Exercise details:
Restate the listing below with no word altered.

----

Calculated properties

With r2SCAN meta-GGA, we obtain for the Σ3 (22-1)/(001)[1-10] asymmetric tilt grain boundary in fluorite CoSi2 (remark: may include another fault beside the boundary; a lower structure may exist) a radius of the largest interstitial hole, to the nearest nucleus of 2.31 Å.
Calculations on antiparallel bilayer PtSe₂ with AbC AcB stacking (at -2% biaxial strain, sites lettered from the bottom, anions in capitals) with HSE06 on r²SCAN+rVV10 geometries (remark: not checked against measurements) yield a site-averaged interlayer electrostatic potential difference φ_upper − φ_lower of 68.1 mV.
With ωB97M-V//r²SCAN+rVV10, we obtain for an inhibitor layer of hexafluoroacetylacetone (enol) (bound by Hhfac + OH* → C5HO2F6* + H2O) on methyl-functionalized amorphous SiO₂ (model of SiOCH) with 2.8 Si-CH₃/nm² and 1.4 OH/nm² (1.45 nm² cell) (remark: r2SCAN+rVV10 missed its lab check on layers' densities and losses; another form might fill its gaps; one patch of a glass that a learned potential made; the slab may have a lower form; this layer may not form) a θ_sat, until sites run out or further molecules gain over 0.6 eV less than the first of 0.7 molecules per nm².
Calculations on an In atom (bonded to 6 O; 3.00 Å from the defect) at interstitial H (charge -1; as a hydroxyl; nearest metals Zn at 2.4 Å, Zn at 2.4 Å, Zn at 2.5 Å, In at 2.7 Å and In at 3.0 Å) in amorphous ternary oxide containing indium and zinc in a mole ratio of 1 to 1 with r2SCAN meta-GGA (remark: such values missed their lab check, which had only other elements; a learned potential made the glass; it may ionize in a larger cell; metals trap two of the electrons, and in HSE06 such forms are almost never as stable as charge +1) yield a nuclear quadrupole interaction constant C_Q(¹¹⁵In) of -317 MHz and an asymmetry parameter η of the electric field gradient tensor of 0.85.
With transition-state theory on rev-vdW-DF2//r²SCAN+rVV10, we obtain for W(CO)6 adsorbed on a full inhibitor layer of (dimethylamino)trimethylsilane (bound by SiMe3(NMe2) + H* → SiC3H9* + C2H7N; 2.7 per nm²), less one molecule per cell, on amorphous Al₂O₃ with 7.2×10¹⁴ OH/cm² (1.11 nm² cell) (remark: not checked against measurements; one patch of a glass that a learned potential made; the slab has a lower form; with estimated vibrations) a molecular desorption activation energy from the local Arrhenius slope at 250 °C of 0.39 eV, a log10 of the molecular desorption rate constant in s⁻¹ at 150 °C of 11.9 and a log10 of the molecular desorption rate constant in s⁻¹ at 250 °C of 12.8.
Calculations on the electron-induced loss of a singly charged oxygen cation from gas-phase FNO leaving neutral NF and 2 free electrons with CCSD(T)//ωB97X-D3(BJ) (remark: not checked against measurements) yield a thermochemical threshold Eth(0 K) of 19.23 eV.
Calculations on an In atom (neighbours O at 2.07, 2.08, 2.14, 2.15 and 2.17 Å; nearest metal Zn at 2.94 Å; 4.42 Å from the defect) at an O vacancy (charge +1; the missing O was bonded to 1 In and 3 Zn; nearest metals Zn at 1.9 Å, Zn at 2.5 Å, In at 2.5 Å, Zn at 2.7 Å and Zn at 3.0 Å) in amorphous ternary oxide containing indium and zinc in a mole ratio of 1 to 2 with LAK on r²SCAN geometries (remark: a learned potential made the glass; this form is never the stable one in HSE06) yield a s-projected atomic spin population (PAW sphere) of -0.001 electrons, an α minus β p-electron population in the atom's PAW sphere of -0.001 electrons and a d contribution to the atomic spin moment inside the PAW sphere of 0.001 electrons.
With r²SCAN+rVV10//rev-vdW-DF2, we obtain for CHCCCH on Mo(110) (remark: the same calculation in rev-vdW-DF2 missed its lab check on binding energies) a ΔG of adsorption at 200 °C and a pressure of 10 Pa, harmonic adsorbate model of -4.98 eV, a ΔG of adsorption at 300 °C and a pressure of 10 Pa, harmonic adsorbate model of -4.69 eV and a ΔG of adsorption at 400 °C and a pressure of 10 Pa, harmonic adsorbate model of -4.40 eV.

----

Exercise response:
Calculated properties

With r2SCAN meta-GGA, we obtain for the Σ3 (22-1)/(001)[1-10] asymmetric tilt grain boundary in fluorite CoSi2 (remark: may include another fault beside the boundary; a lower structure may exist) a radius of the largest interstitial hole, to the nearest nucleus of 2.31 Å.
Calculations on antiparallel bilayer PtSe₂ with AbC AcB stacking (at -2% biaxial strain, sites lettered from the bottom, anions in capitals) with HSE06 on r²SCAN+rVV10 geometries (remark: not checked against measurements) yield a site-averaged interlayer electrostatic potential difference φ_upper − φ_lower of 68.1 mV.
With ωB97M-V//r²SCAN+rVV10, we obtain for an inhibitor layer of hexafluoroacetylacetone (enol) (bound by Hhfac + OH* → C5HO2F6* + H2O) on methyl-functionalized amorphous SiO₂ (model of SiOCH) with 2.8 Si-CH₃/nm² and 1.4 OH/nm² (1.45 nm² cell) (remark: r2SCAN+rVV10 missed its lab check on layers' densities and losses; another form might fill its gaps; one patch of a glass that a learned potential made; the slab may have a lower form; this layer may not form) a θ_sat, until sites run out or further molecules gain over 0.6 eV less than the first of 0.7 molecules per nm².
Calculations on an In atom (bonded to 6 O; 3.00 Å from the defect) at interstitial H (charge -1; as a hydroxyl; nearest metals Zn at 2.4 Å, Zn at 2.4 Å, Zn at 2.5 Å, In at 2.7 Å and In at 3.0 Å) in amorphous ternary oxide containing indium and zinc in a mole ratio of 1 to 1 with r2SCAN meta-GGA (remark: such values missed their lab check, which had only other elements; a learned potential made the glass; it may ionize in a larger cell; metals trap two of the electrons, and in HSE06 such forms are almost never as stable as charge +1) yield a nuclear quadrupole interaction constant C_Q(¹¹⁵In) of -317 MHz and an asymmetry parameter η of the electric field gradient tensor of 0.85.
With transition-state theory on rev-vdW-DF2//r²SCAN+rVV10, we obtain for W(CO)6 adsorbed on a full inhibitor layer of (dimethylamino)trimethylsilane (bound by SiMe3(NMe2) + H* → SiC3H9* + C2H7N; 2.7 per nm²), less one molecule per cell, on amorphous Al₂O₃ with 7.2×10¹⁴ OH/cm² (1.11 nm² cell) (remark: not checked against measurements; one patch of a glass that a learned potential made; the slab has a lower form; with estimated vibrations) a molecular desorption activation energy from the local Arrhenius slope at 250 °C of 0.39 eV, a log10 of the molecular desorption rate constant in s⁻¹ at 150 °C of 11.9 and a log10 of the molecular desorption rate constant in s⁻¹ at 250 °C of 12.8.
Calculations on the electron-induced loss of a singly charged oxygen cation from gas-phase FNO leaving neutral NF and 2 free electrons with CCSD(T)//ωB97X-D3(BJ) (remark: not checked against measurements) yield a thermochemical threshold Eth(0 K) of 19.23 eV.
Calculations on an In atom (neighbours O at 2.07, 2.08, 2.14, 2.15 and 2.17 Å; nearest metal Zn at 2.94 Å; 4.42 Å from the defect) at an O vacancy (charge +1; the missing O was bonded to 1 In and 3 Zn; nearest metals Zn at 1.9 Å, Zn at 2.5 Å, In at 2.5 Å, Zn at 2.7 Å and Zn at 3.0 Å) in amorphous ternary oxide containing indium and zinc in a mole ratio of 1 to 2 with LAK on r²SCAN geometries (remark: a learned potential made the glass; this form is never the stable one in HSE06) yield a s-projected atomic spin population (PAW sphere) of -0.001 electrons, an α minus β p-electron population in the atom's PAW sphere of -0.001 electrons and a d contribution to the atomic spin moment inside the PAW sphere of 0.001 electrons.
With r²SCAN+rVV10//rev-vdW-DF2, we obtain for CHCCCH on Mo(110) (remark: the same calculation in rev-vdW-DF2 missed its lab check on binding energies) a ΔG of adsorption at 200 °C and a pressure of 10 Pa, harmonic adsorbate model of -4.98 eV, a ΔG of adsorption at 300 °C and a pressure of 10 Pa, harmonic adsorbate model of -4.69 eV and a ΔG of adsorption at 400 °C and a pressure of 10 Pa, harmonic adsorbate model of -4.40 eV.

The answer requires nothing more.